◆ About this task ◆
The expected output is the data itself, duplicated in full.

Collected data
Simulation summary

| crystal | case | theory | remark | result |
|---|---|---|---|---|
| unsupported (011) nanosheet comprising 8 cationic layers of orthorhombic Pca21-HfO2 | P ∥ c, 2 × (O → 2 F) per face, 37 Å² cell | r2SCAN on r2SCAN+rVV10 geometries | not checked against measurements; includes the effect of the field from its faces' net charge | surface excess energy per unit area, averaged over the top and bottom surfaces and referenced to the crystal and free HF and H2O at 0 K -0.271 J/m^2; E − E_ref (ref.: bulk monoclinic P21/c with isolated HF and H2O at 0 K) -17.0 meV per cation |
| unsupported (011) nanosheet comprising 4 cationic layers of orthorhombic Pca21-ZrO2 | polar direction [001], 1×2 periodicity, 1 O²⁻ relocated per 76 Å² cell (negative face → positive face, by as-cleaved polarity) | HSE06 on r2SCAN+rVV10 geometries | not checked against measurements; the film left that phase as it relaxed, and what it became depends on the search | slab energy in excess of the bulk crystal divided by the total area of both surfaces 1.299 J/m^2; ΔE vs. bulk monoclinic (P21/c) 829.8 meV per cation; vacuum level step across the film (positive-polarization side minus negative-polarization side) 0.78 eV |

Calculations on Cu2LaAs2 (space group P-3m1) with MACE-MPA-0 (machine-learned potential) yield an enthalpy of formation of -0.6 eV atom⁻¹.
Calculations on AlZn2Ti5 (space group I4/mmm) with PET-MAD-S 1.6 (machine-learned potential) yield a lowest q = 0 optical phonon frequency ν_opt (minus sign if imaginary) of 140.1 cm-1.
Calculations on CdMn3TeO8 (space group Fdd2) with PBE+U yield a largest local spin magnetic moment μ_spin of 4.570 Bohr magnetons.
With LDA, we obtain for LiRu2Nb (space group Fm-3m) a calculated energy gap of 0.0 eV.
Calculations on PdNiK4S4 (space group C2/m) (-3.6% biaxial strain parallel to (001)) with HSE06 yield a volume per atom of 23 Å³/atom.
With HSE06, we obtain for Si2H4O2SSe (space group Pc) (with the lattice vectors of Ge2H4O2SSe) a calculated energy gap of 4.3 eV.
Calculations on HfAg2Ba2S5 (space group C2/m) with PET-MAD-S 1.6 (machine-learned potential) yield a lowest q = 0 optical phonon frequency ν_opt (minus sign if imaginary) of 26.26 cm-1.
With HSE06, we obtain for Pb6SSeTe4 (space group Cm) (-1% biaxial strain parallel to (100)) a volume per atom of 32 Å³/atom.
Calculations on AlScBaO4 (space group Imma) with r²SCAN yield a directionally averaged hole effective mass (harmonic mean) of 1.205 m0.
With LDA, we obtain for GaFe5 (space group P4/mmm) (remark: doubtful: it includes the strain energy of another functional's geometry) an enthalpy of formation of 0.0 eV atom⁻¹.
With r²SCAN, we obtain for BiCdAsO5 (space group P-1) (+3% biaxial strain parallel to (001)) an a of 5.658 Å, a lattice parameter b of 7.201 Å, a c of 7.000 Å, a density ρ of 6.504 g/cc, a mean NN distance of 1.872 Å and a shortest bond length from O to its first coordination sphere of 1.690 Å.
Calculations on Be2KF5 (space group C2) with r2SCANh yield a calculated energy gap of 9.1 eV.
With LDA, we obtain for Mo3NbS4Se4 (space group P-6m2) a D(E) averaged from about 0.4 eV below to about 0.4 eV above EF of 0.231 states/eV per atom.
Calculations on SnCa6Sr6Si5 (space group P-6) (+0.75% biaxial strain parallel to (0001)) with PBE0 yield a calculated energy gap of 1.0 eV.
With PET-MAD-S 1.6 (machine-learned potential), we obtain for BaCF (space group C2/m) a Voigt–Reuss–Hill shear modulus of 20.16 GPa, a Hill Young's modulus EH of 53.06 GPa, a Poisson's ratio (Voigt–Reuss–Hill average) of 0.316, an isotropic aggregate VP of 4.159 km/s, an isotropic aggregate VS of 2.158 km/s and a Debye temperature (elastic) of 258.5 K.
Calculations on CdNi3 (space group Pmm2) with GGA-PBEsol yield a mean NN distance of 2.487 Å, an a of 2.649 Å, a lattice parameter b of 4.184 Å, a c of 4.517 Å and an average of the 12 shortest interatomic distances from the Cd site of 2.631 Å.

◆ Response ◆
Simulation summary

| crystal | case | theory | remark | result |
|---|---|---|---|---|
| unsupported (011) nanosheet comprising 8 cationic layers of orthorhombic Pca21-HfO2 | P ∥ c, 2 × (O → 2 F) per face, 37 Å² cell | r2SCAN on r2SCAN+rVV10 geometries | not checked against measurements; includes the effect of the field from its faces' net charge | surface excess energy per unit area, averaged over the top and bottom surfaces and referenced to the crystal and free HF and H2O at 0 K -0.271 J/m^2; E − E_ref (ref.: bulk monoclinic P21/c with isolated HF and H2O at 0 K) -17.0 meV per cation |
| unsupported (011) nanosheet comprising 4 cationic layers of orthorhombic Pca21-ZrO2 | polar direction [001], 1×2 periodicity, 1 O²⁻ relocated per 76 Å² cell (negative face → positive face, by as-cleaved polarity) | HSE06 on r2SCAN+rVV10 geometries | not checked against measurements; the film left that phase as it relaxed, and what it became depends on the search | slab energy in excess of the bulk crystal divided by the total area of both surfaces 1.299 J/m^2; ΔE vs. bulk monoclinic (P21/c) 829.8 meV per cation; vacuum level step across the film (positive-polarization side minus negative-polarization side) 0.78 eV |

Calculations on Cu2LaAs2 (space group P-3m1) with MACE-MPA-0 (machine-learned potential) yield an enthalpy of formation of -0.6 eV atom⁻¹.
Calculations on AlZn2Ti5 (space group I4/mmm) with PET-MAD-S 1.6 (machine-learned potential) yield a lowest q = 0 optical phonon frequency ν_opt (minus sign if imaginary) of 140.1 cm-1.
Calculations on CdMn3TeO8 (space group Fdd2) with PBE+U yield a largest local spin magnetic moment μ_spin of 4.570 Bohr magnetons.
With LDA, we obtain for LiRu2Nb (space group Fm-3m) a calculated energy gap of 0.0 eV.
Calculations on PdNiK4S4 (space group C2/m) (-3.6% biaxial strain parallel to (001)) with HSE06 yield a volume per atom of 23 Å³/atom.
With HSE06, we obtain for Si2H4O2SSe (space group Pc) (with the lattice vectors of Ge2H4O2SSe) a calculated energy gap of 4.3 eV.
Calculations on HfAg2Ba2S5 (space group C2/m) with PET-MAD-S 1.6 (machine-learned potential) yield a lowest q = 0 optical phonon frequency ν_opt (minus sign if imaginary) of 26.26 cm-1.
With HSE06, we obtain for Pb6SSeTe4 (space group Cm) (-1% biaxial strain parallel to (100)) a volume per atom of 32 Å³/atom.
Calculations on AlScBaO4 (space group Imma) with r²SCAN yield a directionally averaged hole effective mass (harmonic mean) of 1.205 m0.
With LDA, we obtain for GaFe5 (space group P4/mmm) (remark: doubtful: it includes the strain energy of another functional's geometry) an enthalpy of formation of 0.0 eV atom⁻¹.
With r²SCAN, we obtain for BiCdAsO5 (space group P-1) (+3% biaxial strain parallel to (001)) an a of 5.658 Å, a lattice parameter b of 7.201 Å, a c of 7.000 Å, a density ρ of 6.504 g/cc, a mean NN distance of 1.872 Å and a shortest bond length from O to its first coordination sphere of 1.690 Å.
Calculations on Be2KF5 (space group C2) with r2SCANh yield a calculated energy gap of 9.1 eV.
With LDA, we obtain for Mo3NbS4Se4 (space group P-6m2) a D(E) averaged from about 0.4 eV below to about 0.4 eV above EF of 0.231 states/eV per atom.
Calculations on SnCa6Sr6Si5 (space group P-6) (+0.75% biaxial strain parallel to (0001)) with PBE0 yield a calculated energy gap of 1.0 eV.
With PET-MAD-S 1.6 (machine-learned potential), we obtain for BaCF (space group C2/m) a Voigt–Reuss–Hill shear modulus of 20.16 GPa, a Hill Young's modulus EH of 53.06 GPa, a Poisson's ratio (Voigt–Reuss–Hill average) of 0.316, an isotropic aggregate VP of 4.159 km/s, an isotropic aggregate VS of 2.158 km/s and a Debye temperature (elastic) of 258.5 K.
Calculations on CdNi3 (space group Pmm2) with GGA-PBEsol yield a mean NN distance of 2.487 Å, an a of 2.649 Å, a lattice parameter b of 4.184 Å, a c of 4.517 Å and an average of the 12 shortest interatomic distances from the Cd site of 2.631 Å.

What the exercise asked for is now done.